▸ **Action item**:
Print this span of the material below exactly: the line with "modulus B 105 GPa", the line with "modulus B 122 GPa", and every line between them, but nothing else.

▸ **Supplied material**:
<<<<

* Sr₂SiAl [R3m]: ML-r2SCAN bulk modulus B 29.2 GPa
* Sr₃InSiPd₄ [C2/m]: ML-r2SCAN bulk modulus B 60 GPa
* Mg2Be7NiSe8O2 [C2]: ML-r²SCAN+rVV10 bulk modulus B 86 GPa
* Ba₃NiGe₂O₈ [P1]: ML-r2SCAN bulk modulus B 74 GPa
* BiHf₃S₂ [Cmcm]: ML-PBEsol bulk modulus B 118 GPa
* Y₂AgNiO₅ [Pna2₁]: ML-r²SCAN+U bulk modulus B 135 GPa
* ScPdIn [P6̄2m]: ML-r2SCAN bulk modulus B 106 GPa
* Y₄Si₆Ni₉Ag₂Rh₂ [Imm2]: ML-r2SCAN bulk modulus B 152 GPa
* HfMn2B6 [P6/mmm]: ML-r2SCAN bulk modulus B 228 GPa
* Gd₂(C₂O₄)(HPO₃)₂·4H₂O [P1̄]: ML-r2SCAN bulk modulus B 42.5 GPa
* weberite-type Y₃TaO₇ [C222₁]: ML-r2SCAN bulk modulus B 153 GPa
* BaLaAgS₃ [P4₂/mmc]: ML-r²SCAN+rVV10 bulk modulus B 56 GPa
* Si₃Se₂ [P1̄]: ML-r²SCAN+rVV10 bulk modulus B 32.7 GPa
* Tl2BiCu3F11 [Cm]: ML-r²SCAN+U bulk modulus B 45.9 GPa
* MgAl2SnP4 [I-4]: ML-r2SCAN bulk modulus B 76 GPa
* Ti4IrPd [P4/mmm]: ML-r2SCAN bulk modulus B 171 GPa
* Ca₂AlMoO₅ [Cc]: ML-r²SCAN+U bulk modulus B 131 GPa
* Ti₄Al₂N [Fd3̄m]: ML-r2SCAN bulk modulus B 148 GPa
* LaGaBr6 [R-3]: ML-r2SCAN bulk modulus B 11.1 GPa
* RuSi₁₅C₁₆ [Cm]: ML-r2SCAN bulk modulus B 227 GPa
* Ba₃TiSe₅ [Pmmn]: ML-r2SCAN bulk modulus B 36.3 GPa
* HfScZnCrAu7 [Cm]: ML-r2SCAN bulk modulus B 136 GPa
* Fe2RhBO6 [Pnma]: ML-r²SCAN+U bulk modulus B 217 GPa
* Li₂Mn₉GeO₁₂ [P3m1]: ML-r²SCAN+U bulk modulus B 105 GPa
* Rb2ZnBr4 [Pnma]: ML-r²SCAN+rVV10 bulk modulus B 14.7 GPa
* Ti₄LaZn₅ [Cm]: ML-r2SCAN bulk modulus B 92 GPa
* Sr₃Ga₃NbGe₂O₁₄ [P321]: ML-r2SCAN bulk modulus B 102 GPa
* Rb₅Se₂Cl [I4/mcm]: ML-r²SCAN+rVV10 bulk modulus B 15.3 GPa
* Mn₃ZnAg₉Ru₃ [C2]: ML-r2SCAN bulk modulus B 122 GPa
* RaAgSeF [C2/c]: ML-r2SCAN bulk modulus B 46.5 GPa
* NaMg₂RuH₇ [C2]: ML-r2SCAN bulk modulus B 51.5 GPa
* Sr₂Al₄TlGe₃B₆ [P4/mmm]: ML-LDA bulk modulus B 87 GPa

>>>>
<<<<

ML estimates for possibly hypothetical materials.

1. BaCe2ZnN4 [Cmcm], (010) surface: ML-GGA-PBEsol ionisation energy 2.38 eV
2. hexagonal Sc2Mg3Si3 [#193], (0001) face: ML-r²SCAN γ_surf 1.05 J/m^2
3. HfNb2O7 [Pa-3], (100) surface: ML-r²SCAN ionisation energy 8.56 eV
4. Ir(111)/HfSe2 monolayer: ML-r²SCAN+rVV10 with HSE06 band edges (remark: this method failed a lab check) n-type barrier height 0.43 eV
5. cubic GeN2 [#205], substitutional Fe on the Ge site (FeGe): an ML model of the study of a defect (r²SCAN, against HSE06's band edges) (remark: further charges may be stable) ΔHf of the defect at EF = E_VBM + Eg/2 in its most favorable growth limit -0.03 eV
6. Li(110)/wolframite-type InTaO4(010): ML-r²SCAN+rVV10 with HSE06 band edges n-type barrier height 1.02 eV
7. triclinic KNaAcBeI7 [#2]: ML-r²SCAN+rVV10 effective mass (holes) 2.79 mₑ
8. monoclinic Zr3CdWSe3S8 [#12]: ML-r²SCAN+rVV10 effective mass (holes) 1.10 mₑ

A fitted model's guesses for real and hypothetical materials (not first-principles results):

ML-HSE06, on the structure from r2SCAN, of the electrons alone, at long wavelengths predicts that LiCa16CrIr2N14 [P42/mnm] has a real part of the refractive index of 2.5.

>>>>

▸ **Result of the exercise**:
* Li₂Mn₉GeO₁₂ [P3m1]: ML-r²SCAN+U bulk modulus B 105 GPa
* Rb2ZnBr4 [Pnma]: ML-r²SCAN+rVV10 bulk modulus B 14.7 GPa
* Ti₄LaZn₅ [Cm]: ML-r2SCAN bulk modulus B 92 GPa
* Sr₃Ga₃NbGe₂O₁₄ [P321]: ML-r2SCAN bulk modulus B 102 GPa
* Rb₅Se₂Cl [I4/mcm]: ML-r²SCAN+rVV10 bulk modulus B 15.3 GPa
* Mn₃ZnAg₉Ru₃ [C2]: ML-r2SCAN bulk modulus B 122 GPa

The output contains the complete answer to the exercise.